- **EXERCISE DETAILS**
Repeat exactly the lines from the line containing "Li<sub>3</sub>LaBr<sub>6</sub>, 830 -2.02 200" through the last line of the records below, inclusive, and nothing else.

- **Data records**
▶

Estimates, from a fitted model

# ML-estimated melting point [kelvins]; ML-estimated heat of formation [eV/at.]; ML-estimated Debye temperature [kelvin]
Mg3Tl6Co2I6Cl10, 720 -1.20 140
Yb<sub>2</sub>Al<sub>6</sub>FeRh<sub>4</sub>, 1500 -0.82 350
EuICl, 1000 -2.38 170
NdAl1.23Si0.77, 1700 -0.70 420
TeAs<sub>6</sub>Pb<sub>2</sub>S<sub>20</sub>, 670 -0.15 190
POs<sub>2</sub>, 2100 -0.16 360
Y2IrO5, 2100 -2.80 400
Ca<sub>9</sub>Sn<sub>3</sub>Ge<sub>2</sub>O<sub>11</sub>, 1500 -2.51 380
Au<sub>12</sub>TiS<sub>20</sub>, 830 -0.12 160
OsC<sub>2</sub>, 2300 0.23 610
Cu2SeBr6, 540 -0.39 150
Li<sub>3</sub>LaBr<sub>6</sub>, 830 -2.02 200
MgPt, 2000 -0.80 300
Y0.85Yb0.15OF, 2200 -4.24 450
In<sub>0.9</sub>Pb<sub>0.1</sub> (I4/mmm), 420 -0.05 110
Rb<sub>2</sub>Sb<sub>2</sub>SnO<sub>6</sub> (P-3), 1100 -1.76 250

◀

- **EXPECTED ANSWER**
Li<sub>3</sub>LaBr<sub>6</sub>, 830 -2.02 200
MgPt, 2000 -0.80 300
Y0.85Yb0.15OF, 2200 -4.24 450
In<sub>0.9</sub>Pb<sub>0.1</sub> (I4/mmm), 420 -0.05 110
Rb<sub>2</sub>Sb<sub>2</sub>SnO<sub>6</sub> (P-3), 1100 -1.76 250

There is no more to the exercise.